- **TASK TO COMPLETE**: Among the lines of the data, copy those that hold "lattice".

[Saved entries]
....

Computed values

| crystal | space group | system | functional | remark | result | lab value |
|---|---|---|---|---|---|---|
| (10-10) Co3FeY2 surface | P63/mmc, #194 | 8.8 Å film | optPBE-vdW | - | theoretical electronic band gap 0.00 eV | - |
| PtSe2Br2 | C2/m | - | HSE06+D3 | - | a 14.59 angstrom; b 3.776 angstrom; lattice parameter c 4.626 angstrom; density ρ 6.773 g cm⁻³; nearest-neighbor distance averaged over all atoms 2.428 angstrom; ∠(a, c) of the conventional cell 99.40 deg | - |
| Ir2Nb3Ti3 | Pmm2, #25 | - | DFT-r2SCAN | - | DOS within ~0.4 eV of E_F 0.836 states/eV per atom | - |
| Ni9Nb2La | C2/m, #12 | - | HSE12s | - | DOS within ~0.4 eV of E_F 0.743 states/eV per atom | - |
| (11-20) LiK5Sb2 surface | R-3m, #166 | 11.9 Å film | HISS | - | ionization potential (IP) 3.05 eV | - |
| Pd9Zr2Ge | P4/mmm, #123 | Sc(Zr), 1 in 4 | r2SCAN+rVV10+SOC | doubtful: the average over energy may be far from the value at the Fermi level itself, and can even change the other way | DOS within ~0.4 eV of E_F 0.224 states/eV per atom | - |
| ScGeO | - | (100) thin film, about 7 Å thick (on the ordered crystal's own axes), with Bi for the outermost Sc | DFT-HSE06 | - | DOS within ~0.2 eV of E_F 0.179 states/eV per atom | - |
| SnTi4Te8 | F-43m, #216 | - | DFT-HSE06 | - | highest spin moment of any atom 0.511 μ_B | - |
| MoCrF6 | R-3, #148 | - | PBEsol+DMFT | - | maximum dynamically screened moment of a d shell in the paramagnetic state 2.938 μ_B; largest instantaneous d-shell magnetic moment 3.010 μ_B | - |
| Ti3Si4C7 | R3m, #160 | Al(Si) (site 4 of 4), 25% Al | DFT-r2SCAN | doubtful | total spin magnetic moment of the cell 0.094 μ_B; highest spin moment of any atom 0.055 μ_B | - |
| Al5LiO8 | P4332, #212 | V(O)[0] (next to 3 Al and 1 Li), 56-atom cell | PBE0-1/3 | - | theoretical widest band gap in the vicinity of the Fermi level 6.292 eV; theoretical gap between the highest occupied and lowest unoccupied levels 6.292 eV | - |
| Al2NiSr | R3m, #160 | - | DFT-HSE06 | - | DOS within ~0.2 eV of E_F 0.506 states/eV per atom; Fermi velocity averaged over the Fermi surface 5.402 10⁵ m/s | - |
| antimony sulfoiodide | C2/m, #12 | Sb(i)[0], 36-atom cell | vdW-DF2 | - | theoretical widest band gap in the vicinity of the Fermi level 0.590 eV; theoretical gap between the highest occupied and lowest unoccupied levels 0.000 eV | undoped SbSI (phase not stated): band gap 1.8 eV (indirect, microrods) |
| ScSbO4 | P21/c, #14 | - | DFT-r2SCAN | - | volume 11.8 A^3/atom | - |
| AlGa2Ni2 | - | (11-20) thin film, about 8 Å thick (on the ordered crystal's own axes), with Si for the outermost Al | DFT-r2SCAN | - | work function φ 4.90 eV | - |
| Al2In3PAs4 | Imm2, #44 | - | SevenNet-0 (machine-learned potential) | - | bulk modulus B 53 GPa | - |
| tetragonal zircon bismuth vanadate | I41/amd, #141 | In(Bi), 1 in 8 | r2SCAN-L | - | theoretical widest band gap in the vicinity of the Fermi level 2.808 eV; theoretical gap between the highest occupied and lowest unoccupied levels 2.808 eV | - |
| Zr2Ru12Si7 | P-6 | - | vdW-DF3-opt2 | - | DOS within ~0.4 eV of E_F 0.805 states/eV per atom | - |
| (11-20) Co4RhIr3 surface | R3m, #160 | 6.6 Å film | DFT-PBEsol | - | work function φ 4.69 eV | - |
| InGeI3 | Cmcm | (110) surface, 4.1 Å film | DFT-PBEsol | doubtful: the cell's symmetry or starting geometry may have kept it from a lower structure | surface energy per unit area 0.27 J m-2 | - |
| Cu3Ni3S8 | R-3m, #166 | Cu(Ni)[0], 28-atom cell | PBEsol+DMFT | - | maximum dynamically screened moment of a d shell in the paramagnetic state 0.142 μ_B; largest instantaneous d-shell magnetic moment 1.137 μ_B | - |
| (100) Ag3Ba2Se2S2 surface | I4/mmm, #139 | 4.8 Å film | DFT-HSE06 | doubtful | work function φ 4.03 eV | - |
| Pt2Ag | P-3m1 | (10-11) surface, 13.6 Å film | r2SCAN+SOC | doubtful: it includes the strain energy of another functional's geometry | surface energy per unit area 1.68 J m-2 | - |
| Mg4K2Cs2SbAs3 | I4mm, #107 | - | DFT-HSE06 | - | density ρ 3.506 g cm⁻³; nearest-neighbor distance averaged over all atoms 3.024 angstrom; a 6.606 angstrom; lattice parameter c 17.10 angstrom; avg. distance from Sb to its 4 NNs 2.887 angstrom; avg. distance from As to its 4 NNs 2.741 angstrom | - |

....

- **PROBLEM SOLUTION**:
| PtSe2Br2 | C2/m | - | HSE06+D3 | - | a 14.59 angstrom; b 3.776 angstrom; lattice parameter c 4.626 angstrom; density ρ 6.773 g cm⁻³; nearest-neighbor distance averaged over all atoms 2.428 angstrom; ∠(a, c) of the conventional cell 99.40 deg | - |
| Mg4K2Cs2SbAs3 | I4mm, #107 | - | DFT-HSE06 | - | density ρ 3.506 g cm⁻³; nearest-neighbor distance averaged over all atoms 3.024 angstrom; a 6.606 angstrom; lattice parameter c 17.10 angstrom; avg. distance from Sb to its 4 NNs 2.887 angstrom; avg. distance from As to its 4 NNs 2.741 angstrom | - |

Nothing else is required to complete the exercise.